Report back every line below that carries the word "water".

╭──

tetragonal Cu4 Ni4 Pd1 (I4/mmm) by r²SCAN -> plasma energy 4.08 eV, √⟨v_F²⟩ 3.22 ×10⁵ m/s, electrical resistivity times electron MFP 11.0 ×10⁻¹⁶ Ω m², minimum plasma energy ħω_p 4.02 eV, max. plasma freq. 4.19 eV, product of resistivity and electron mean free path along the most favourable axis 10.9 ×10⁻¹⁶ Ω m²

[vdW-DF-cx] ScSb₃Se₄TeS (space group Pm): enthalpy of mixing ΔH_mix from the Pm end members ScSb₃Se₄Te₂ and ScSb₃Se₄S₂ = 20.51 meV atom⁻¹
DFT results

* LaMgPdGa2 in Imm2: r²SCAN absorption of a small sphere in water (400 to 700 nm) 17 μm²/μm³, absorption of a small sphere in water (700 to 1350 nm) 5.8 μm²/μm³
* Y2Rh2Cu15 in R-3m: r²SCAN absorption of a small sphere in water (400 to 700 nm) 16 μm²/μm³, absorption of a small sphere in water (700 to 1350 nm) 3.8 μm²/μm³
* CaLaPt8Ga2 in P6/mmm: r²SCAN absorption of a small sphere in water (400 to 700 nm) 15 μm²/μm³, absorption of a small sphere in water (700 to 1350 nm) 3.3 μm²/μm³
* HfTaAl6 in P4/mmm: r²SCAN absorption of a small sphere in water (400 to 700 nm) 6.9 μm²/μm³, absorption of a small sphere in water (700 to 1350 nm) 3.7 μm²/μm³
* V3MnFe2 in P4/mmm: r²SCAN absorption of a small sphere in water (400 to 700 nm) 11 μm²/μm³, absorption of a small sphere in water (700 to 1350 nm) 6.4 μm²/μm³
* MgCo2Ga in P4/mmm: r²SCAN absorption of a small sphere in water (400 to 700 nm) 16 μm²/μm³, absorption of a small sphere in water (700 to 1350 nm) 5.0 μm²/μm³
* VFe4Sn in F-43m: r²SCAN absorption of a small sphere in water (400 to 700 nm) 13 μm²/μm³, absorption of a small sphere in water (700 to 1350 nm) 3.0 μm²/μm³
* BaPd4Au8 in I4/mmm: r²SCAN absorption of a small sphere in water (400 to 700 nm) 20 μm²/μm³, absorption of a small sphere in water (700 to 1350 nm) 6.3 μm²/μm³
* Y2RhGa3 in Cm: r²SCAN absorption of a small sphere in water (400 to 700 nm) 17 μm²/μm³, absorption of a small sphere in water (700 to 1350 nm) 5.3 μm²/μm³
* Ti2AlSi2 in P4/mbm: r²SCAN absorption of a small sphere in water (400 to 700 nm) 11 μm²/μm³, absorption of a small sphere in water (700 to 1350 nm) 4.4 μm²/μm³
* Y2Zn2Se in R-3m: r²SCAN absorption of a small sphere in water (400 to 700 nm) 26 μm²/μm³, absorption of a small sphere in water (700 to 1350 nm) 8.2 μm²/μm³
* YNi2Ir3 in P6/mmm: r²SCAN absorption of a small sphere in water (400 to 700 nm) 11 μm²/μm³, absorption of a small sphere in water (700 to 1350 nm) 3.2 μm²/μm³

╰──

RESULT OF THIS TASK:
* LaMgPdGa2 in Imm2: r²SCAN absorption of a small sphere in water (400 to 700 nm) 17 μm²/μm³, absorption of a small sphere in water (700 to 1350 nm) 5.8 μm²/μm³
* Y2Rh2Cu15 in R-3m: r²SCAN absorption of a small sphere in water (400 to 700 nm) 16 μm²/μm³, absorption of a small sphere in water (700 to 1350 nm) 3.8 μm²/μm³
* CaLaPt8Ga2 in P6/mmm: r²SCAN absorption of a small sphere in water (400 to 700 nm) 15 μm²/μm³, absorption of a small sphere in water (700 to 1350 nm) 3.3 μm²/μm³
* HfTaAl6 in P4/mmm: r²SCAN absorption of a small sphere in water (400 to 700 nm) 6.9 μm²/μm³, absorption of a small sphere in water (700 to 1350 nm) 3.7 μm²/μm³
* V3MnFe2 in P4/mmm: r²SCAN absorption of a small sphere in water (400 to 700 nm) 11 μm²/μm³, absorption of a small sphere in water (700 to 1350 nm) 6.4 μm²/μm³
* MgCo2Ga in P4/mmm: r²SCAN absorption of a small sphere in water (400 to 700 nm) 16 μm²/μm³, absorption of a small sphere in water (700 to 1350 nm) 5.0 μm²/μm³
* VFe4Sn in F-43m: r²SCAN absorption of a small sphere in water (400 to 700 nm) 13 μm²/μm³, absorption of a small sphere in water (700 to 1350 nm) 3.0 μm²/μm³
* BaPd4Au8 in I4/mmm: r²SCAN absorption of a small sphere in water (400 to 700 nm) 20 μm²/μm³, absorption of a small sphere in water (700 to 1350 nm) 6.3 μm²/μm³
* Y2RhGa3 in Cm: r²SCAN absorption of a small sphere in water (400 to 700 nm) 17 μm²/μm³, absorption of a small sphere in water (700 to 1350 nm) 5.3 μm²/μm³
* Ti2AlSi2 in P4/mbm: r²SCAN absorption of a small sphere in water (400 to 700 nm) 11 μm²/μm³, absorption of a small sphere in water (700 to 1350 nm) 4.4 μm²/μm³
* Y2Zn2Se in R-3m: r²SCAN absorption of a small sphere in water (400 to 700 nm) 26 μm²/μm³, absorption of a small sphere in water (700 to 1350 nm) 8.2 μm²/μm³
* YNi2Ir3 in P6/mmm: r²SCAN absorption of a small sphere in water (400 to 700 nm) 11 μm²/μm³, absorption of a small sphere in water (700 to 1350 nm) 3.2 μm²/μm³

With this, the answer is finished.